For the listing that follows, give again exactly the lines from the one with "Si -7.687 2.684 -5.043" to the one with "C -7.734 7.947 -3.163", including both.

▶ **Records provided**:
####################

Relaxed structures from a DFT study of As on Si's site next to interstitial C in SiC (P63mc); 4H polytype, on the hexagonal site of Si

They can include metastable forms, forms that only their symmetry keeps from distorting, and reference structures, such as a clean host or a free molecule. Many lattices were held, and may come from another functional. Learned potentials proposed many of the starting structures, and made any amorphous part.

A supercell with the defect (1 As, 81 C and 79 Si atoms, net moment 1 μB), relaxed in HSE06:
161
Lattice="-6.1558 10.6622 0 7.6948 -2.6655 -10.0772 -12.3116 -5.3311 0" pbc="T T T"
Si -4.617 -2.652 -10.065
Si -1.531 -2.644 -10.072
Si -6.14 -0.021 -10.067
Si -4.62 2.665 -10.074
Si -7.643 2.575 -9.991
Si 1.487 7.899 -9.994
C -3.077 -5.353 -8.278
C -6.153 -5.331 -8.193
C -7.693 -2.665 -8.188
C -4.613 -2.661 -8.182
C -1.539 -2.66 -8.187
C 1.538 -2.666 -8.191
C 4.612 -2.666 -8.189
C -9.225 0.006 -8.198
C -6.145 -0.004 -8.176
C -3.077 0.003 -8.185
C 0 0.002 -8.185
C 3.078 0 -8.189
C -4.613 2.665 -8.182
C -1.54 2.664 -8.185
C 1.539 2.673 -8.185
C -6.157 5.333 -8.193
C -3.08 5.33 -8.187
C -0.016 5.33 -8.196
C -10.797 2.641 -8.141
C -7.665 2.645 -8.136
Si -4.599 -6.212 -7.587
Si -6.152 -3.555 -7.563
Si -3.079 -3.591 -7.602
Si -0.005 -3.555 -7.565
Si -7.691 -0.888 -7.557
Si -1.544 -0.891 -7.56
Si 1.538 -0.892 -7.567
Si 4.621 -0.888 -7.566
Si -3.076 1.776 -7.554
Si -0.001 1.777 -7.56
Si 3.08 1.778 -7.565
Si -4.622 4.443 -7.558
Si -1.544 4.439 -7.556
Si -7.712 4.451 -7.586
Si 1.536 4.468 -7.584
Si -3.082 7.107 -7.56
Si -4.609 -0.894 -7.549
Si -9.231 1.777 -7.547
Si -6.137 1.767 -7.527
Si -0.019 7.102 -7.539
C -7.697 -6.216 -5.668
C -9.24 -3.552 -5.661
C -3.085 -3.562 -5.688
C -6.164 -3.548 -5.666
C -7.697 -0.879 -5.66
C -4.614 -0.886 -5.655
C -1.544 -0.893 -5.664
C 1.538 -0.898 -5.666
C -10.771 -0.828 -5.713
C -12.323 1.792 -5.66
C -9.229 1.801 -5.663
C -3.072 1.778 -5.657
C 0.008 1.776 -5.655
C -4.617 4.443 -5.661
C -1.536 4.444 -5.66
C -10.778 4.453 -5.677
C -7.697 4.452 -5.676
C -6.158 7.107 -5.666
C -3.08 7.106 -5.662
C -6.145 1.776 -5.641
Si -4.616 -2.668 -5.051
Si -1.552 -2.681 -5.056
Si 0.001 -0.015 -5.066
Si 3.073 -0.007 -5.067
Si 1.543 2.736 -5.119
Si -9.238 5.332 -5.053
Si -6.157 -5.323 -5.047
Si -7.699 -2.657 -5.042
Si -12.316 0.027 -5.045
Si -9.227 0.037 -5.048
Si -6.152 0.002 -5.03
Si -3.075 0.002 -5.036
Si -10.775 2.683 -5.048
Si -7.687 2.684 -5.043
Si -4.608 2.668 -5.032
Si -1.531 2.668 -5.036
Si -6.16 5.331 -5.046
Si -3.076 5.329 -5.037
Si -4.619 7.985 -5.04
Si -1.542 8 -5.042
C -10.756 -2.218 -3.326
C -9.17 -5.447 -3.171
C -7.718 -2.654 -3.154
C -4.627 -2.666 -3.157
C -0.078 -0.138 -3.171
C -12.341 0.096 -3.165
C -9.185 0.122 -3.166
C -13.836 2.657 -3.158
C -10.774 2.694 -3.156
C -7.674 2.707 -3.152
C -12.328 5.344 -3.151
C -9.249 5.326 -3.157
C -6.156 5.332 -3.153
C -7.734 7.947 -3.163
C -6.149 0.007 -3.143
C -3.066 -0.001 -3.145
C -4.603 2.666 -3.144
C -1.509 2.664 -3.149
C -3.073 5.325 -3.146
C -4.618 7.971 -3.143
Si -7.703 -4.43 -2.501
Si -6.159 -1.773 -2.52
Si -3.088 -1.786 -2.522
Si -12.358 -1.644 -2.52
Si -9.167 -1.618 -2.531
Si -13.857 0.913 -2.516
Si -10.77 0.929 -2.524
Si -7.663 0.949 -2.52
Si -4.607 0.889 -2.517
Si -1.532 0.887 -2.498
Si -15.352 3.468 -2.51
Si -3.064 3.549 -2.515
Si -12.312 3.566 -2.519
Si -9.232 3.563 -2.523
Si -6.141 3.567 -2.519
Si -10.78 6.221 -2.523
Si -7.714 6.189 -2.523
Si -4.616 6.197 -2.517
Si -6.208 8.773 -2.516
As -10.78 -4.876 -2.344
C -10.792 -3.107 -2.247
C -6.152 -1.779 -0.625
C -12.353 -1.717 -0.631
C -9.187 -1.715 -0.641
C -13.85 0.889 -0.62
C -10.771 0.9 -0.623
C -7.681 0.91 -0.623
C -4.61 0.887 -0.623
C -1.516 0.876 -0.609
C -15.366 3.506 -0.62
C -3.076 3.545 -0.623
C -12.311 3.557 -0.621
C -9.234 3.553 -0.624
C -6.15 3.556 -0.622
C -13.871 6.214 -0.61
C -10.777 6.218 -0.624
C -7.706 6.197 -0.626
C -4.615 6.204 -0.623
C -6.183 8.825 -0.623
C -9.237 8.879 -0.628
C -10.772 -4.693 -0.419
Si -10.774 -2.731 -0.299
Si -13.839 -2.657 -0.002
Si -7.704 -2.652 -0.004
Si -6.156 0.001 -0.005
Si -3.078 -0.005 -0.001
Si -10.772 2.668 -0.001
Si -7.69 2.674 0
Si -4.615 2.664 -0.003
Si -9.243 5.321 0
Si -6.158 5.325 -0.001
Si -3.072 5.323 -0.001
Si -10.777 7.995 -0.001
Si -7.721 7.964 -0.001
Si -4.613 7.975 -0.003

####################

▶ **Problem solution**:
Si -7.687 2.684 -5.043
Si -4.608 2.668 -5.032
Si -1.531 2.668 -5.036
Si -6.16 5.331 -5.046
Si -3.076 5.329 -5.037
Si -4.619 7.985 -5.04
Si -1.542 8 -5.042
C -10.756 -2.218 -3.326
C -9.17 -5.447 -3.171
C -7.718 -2.654 -3.154
C -4.627 -2.666 -3.157
C -0.078 -0.138 -3.171
C -12.341 0.096 -3.165
C -9.185 0.122 -3.166
C -13.836 2.657 -3.158
C -10.774 2.694 -3.156
C -7.674 2.707 -3.152
C -12.328 5.344 -3.151
C -9.249 5.326 -3.157
C -6.156 5.332 -3.153
C -7.734 7.947 -3.163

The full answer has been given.